# TO DO
Which lines of the material contain the word "with"? Show each one.

BEGIN DATA

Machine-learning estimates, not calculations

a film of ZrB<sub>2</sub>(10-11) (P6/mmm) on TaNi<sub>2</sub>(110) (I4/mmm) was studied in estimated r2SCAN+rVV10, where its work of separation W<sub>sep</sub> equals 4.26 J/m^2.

END DATA
BEGIN DATA

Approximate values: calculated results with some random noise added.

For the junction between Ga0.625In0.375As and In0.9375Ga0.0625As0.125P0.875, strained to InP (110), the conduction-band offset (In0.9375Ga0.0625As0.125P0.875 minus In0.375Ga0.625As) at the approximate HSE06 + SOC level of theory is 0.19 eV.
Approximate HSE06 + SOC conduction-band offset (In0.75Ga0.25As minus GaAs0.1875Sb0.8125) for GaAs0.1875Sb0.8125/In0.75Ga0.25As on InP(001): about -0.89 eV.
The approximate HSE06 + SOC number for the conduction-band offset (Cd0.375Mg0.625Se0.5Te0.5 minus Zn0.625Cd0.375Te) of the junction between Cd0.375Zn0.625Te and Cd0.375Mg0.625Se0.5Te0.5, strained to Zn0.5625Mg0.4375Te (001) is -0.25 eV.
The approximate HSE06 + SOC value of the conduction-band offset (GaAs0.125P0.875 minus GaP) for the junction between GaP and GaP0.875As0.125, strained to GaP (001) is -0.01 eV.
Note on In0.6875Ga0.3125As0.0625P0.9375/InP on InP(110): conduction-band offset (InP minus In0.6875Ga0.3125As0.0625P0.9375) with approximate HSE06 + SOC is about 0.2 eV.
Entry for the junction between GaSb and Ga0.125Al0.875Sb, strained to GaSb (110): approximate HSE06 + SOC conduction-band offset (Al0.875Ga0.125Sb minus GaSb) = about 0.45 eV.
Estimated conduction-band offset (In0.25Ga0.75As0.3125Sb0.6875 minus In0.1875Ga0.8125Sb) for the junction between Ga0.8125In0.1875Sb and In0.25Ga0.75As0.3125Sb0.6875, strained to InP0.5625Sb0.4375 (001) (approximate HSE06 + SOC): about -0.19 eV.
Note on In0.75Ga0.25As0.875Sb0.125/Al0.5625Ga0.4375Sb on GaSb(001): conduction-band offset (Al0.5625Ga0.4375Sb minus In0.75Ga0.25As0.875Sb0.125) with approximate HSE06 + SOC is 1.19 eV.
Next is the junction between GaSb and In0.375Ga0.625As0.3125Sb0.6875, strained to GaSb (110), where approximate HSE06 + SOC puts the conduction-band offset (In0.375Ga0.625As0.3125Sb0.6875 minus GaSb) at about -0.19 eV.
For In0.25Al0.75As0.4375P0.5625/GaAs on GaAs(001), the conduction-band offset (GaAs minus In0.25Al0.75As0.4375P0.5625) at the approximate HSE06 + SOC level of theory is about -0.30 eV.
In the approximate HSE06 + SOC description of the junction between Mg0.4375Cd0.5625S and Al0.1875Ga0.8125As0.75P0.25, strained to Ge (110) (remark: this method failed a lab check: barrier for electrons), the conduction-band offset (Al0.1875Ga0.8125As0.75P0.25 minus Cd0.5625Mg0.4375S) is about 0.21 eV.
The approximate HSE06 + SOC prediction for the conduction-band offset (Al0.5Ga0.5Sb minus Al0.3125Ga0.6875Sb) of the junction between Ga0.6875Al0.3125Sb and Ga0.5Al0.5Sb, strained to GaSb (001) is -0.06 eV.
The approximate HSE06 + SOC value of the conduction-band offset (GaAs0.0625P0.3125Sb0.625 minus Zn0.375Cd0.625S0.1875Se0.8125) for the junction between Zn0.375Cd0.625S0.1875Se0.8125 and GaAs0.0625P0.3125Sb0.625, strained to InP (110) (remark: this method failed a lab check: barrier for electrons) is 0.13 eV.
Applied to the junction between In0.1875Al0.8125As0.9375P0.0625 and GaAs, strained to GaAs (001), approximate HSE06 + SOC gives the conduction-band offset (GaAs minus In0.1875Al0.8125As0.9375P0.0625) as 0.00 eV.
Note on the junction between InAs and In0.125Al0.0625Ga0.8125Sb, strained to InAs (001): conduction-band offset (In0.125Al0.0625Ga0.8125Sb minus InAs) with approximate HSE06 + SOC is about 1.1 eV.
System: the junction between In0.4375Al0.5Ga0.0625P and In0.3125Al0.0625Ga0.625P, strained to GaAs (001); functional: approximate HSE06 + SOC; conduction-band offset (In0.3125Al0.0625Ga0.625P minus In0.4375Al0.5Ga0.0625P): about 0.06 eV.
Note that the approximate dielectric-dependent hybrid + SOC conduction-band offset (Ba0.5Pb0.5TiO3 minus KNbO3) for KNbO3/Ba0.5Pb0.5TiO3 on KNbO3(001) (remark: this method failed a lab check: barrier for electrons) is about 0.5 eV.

END DATA

# EXERCISE SOLUTION
Approximate values: calculated results with some random noise added.
Note on In0.6875Ga0.3125As0.0625P0.9375/InP on InP(110): conduction-band offset (InP minus In0.6875Ga0.3125As0.0625P0.9375) with approximate HSE06 + SOC is about 0.2 eV.
Note on In0.75Ga0.25As0.875Sb0.125/Al0.5625Ga0.4375Sb on GaSb(001): conduction-band offset (Al0.5625Ga0.4375Sb minus In0.75Ga0.25As0.875Sb0.125) with approximate HSE06 + SOC is 1.19 eV.
Note on the junction between InAs and In0.125Al0.0625Ga0.8125Sb, strained to InAs (001): conduction-band offset (In0.125Al0.0625Ga0.8125Sb minus InAs) with approximate HSE06 + SOC is about 1.1 eV.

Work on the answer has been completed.